### Your assignment
Every entry must be transcribed without alteration.

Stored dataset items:
First-principles data

Formula & Space group & Case & Functional & Remark & Result \\
\hline
(111) face of silicon in which each topmost atom carries one CH$_{3}$ & - & F atom (in BF2; bonded to B; one of 2 alike) of reacted BF3 (split into CH3BF2 (with CH3 from the slab, with no bond to the surface) and F (on Si)), coverage 0.87 per nm² & r2SCAN ΔSCF on r2SCAN+rVV10 geometries & not checked against measurements; other products may be lower & core-level F 1s binding-energy shift (relative to F bonded to B in gaseous BF3) -2.99 eV; initial-state part of the F 1s shift (relative to F bonded to B in gaseous BF3) -1.17 eV; final-state (screening) part of the F 1s shift (relative to F bonded to B in gaseous BF3) -1.82 eV \\
alpha-quartz SiO2 & P3221 & F on O's site next to a vacancy of Si, charge -3, atom: F with 1 Si at 1.58 Å, part of the defect & PBEsol ΔSCF on r2SCAN geometries & such values missed their lab check, which had only other elements; an unsure alignment & core-level F 1s binding-energy shift (relative to F on O's site at charge +1) -5.86 eV \\
a-HfO$_{2}$ (6.7 OH/nm²) & - & F atom (bonded to Hf, and to Hf of the surface; one of 3 alike) of intact adsorbed HfF4, coverage 0.84 per nm² & HSE06 ΔSCF on r2SCAN+rVV10 geometries & not checked against measurements; one small patch, and a learned potential made the glass & core-level F 1s binding-energy shift (relative to F bonded to Hf in gaseous HfF4) -3.30 eV \\
(110) surface of molybdenum with a 2×1 superstructure of oxygen in threefold hollows at half-monolayer coverage & - & F atom (bonded to C; one of 3 alike) of intact adsorbed CF3COOH, coverage 0.89 per nm² & r2SCAN ΔSCF on r2SCAN+rVV10 geometries & not checked against measurements; at best metastable, as a reacted form is lower & core-level F 1s binding-energy shift (relative to F bonded to C in gaseous CF3COOH, after adding the adsorbate-free surface's work function) -1.21 eV; initial-state part of the F 1s shift (relative to F bonded to C in gaseous CF3COOH, after adding the adsorbate-free surface's work function) 0.62 eV; final-state (screening) part of the F 1s shift (relative to F bonded to C in gaseous CF3COOH, after adding the adsorbate-free surface's work function) -1.83 eV \\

### Response
First-principles data

Formula & Space group & Case & Functional & Remark & Result \\
\hline
(111) face of silicon in which each topmost atom carries one CH$_{3}$ & - & F atom (in BF2; bonded to B; one of 2 alike) of reacted BF3 (split into CH3BF2 (with CH3 from the slab, with no bond to the surface) and F (on Si)), coverage 0.87 per nm² & r2SCAN ΔSCF on r2SCAN+rVV10 geometries & not checked against measurements; other products may be lower & core-level F 1s binding-energy shift (relative to F bonded to B in gaseous BF3) -2.99 eV; initial-state part of the F 1s shift (relative to F bonded to B in gaseous BF3) -1.17 eV; final-state (screening) part of the F 1s shift (relative to F bonded to B in gaseous BF3) -1.82 eV \\
alpha-quartz SiO2 & P3221 & F on O's site next to a vacancy of Si, charge -3, atom: F with 1 Si at 1.58 Å, part of the defect & PBEsol ΔSCF on r2SCAN geometries & such values missed their lab check, which had only other elements; an unsure alignment & core-level F 1s binding-energy shift (relative to F on O's site at charge +1) -5.86 eV \\
a-HfO$_{2}$ (6.7 OH/nm²) & - & F atom (bonded to Hf, and to Hf of the surface; one of 3 alike) of intact adsorbed HfF4, coverage 0.84 per nm² & HSE06 ΔSCF on r2SCAN+rVV10 geometries & not checked against measurements; one small patch, and a learned potential made the glass & core-level F 1s binding-energy shift (relative to F bonded to Hf in gaseous HfF4) -3.30 eV \\
(110) surface of molybdenum with a 2×1 superstructure of oxygen in threefold hollows at half-monolayer coverage & - & F atom (bonded to C; one of 3 alike) of intact adsorbed CF3COOH, coverage 0.89 per nm² & r2SCAN ΔSCF on r2SCAN+rVV10 geometries & not checked against measurements; at best metastable, as a reacted form is lower & core-level F 1s binding-energy shift (relative to F bonded to C in gaseous CF3COOH, after adding the adsorbate-free surface's work function) -1.21 eV; initial-state part of the F 1s shift (relative to F bonded to C in gaseous CF3COOH, after adding the adsorbate-free surface's work function) 0.62 eV; final-state (screening) part of the F 1s shift (relative to F bonded to C in gaseous CF3COOH, after adding the adsorbate-free surface's work function) -1.83 eV \\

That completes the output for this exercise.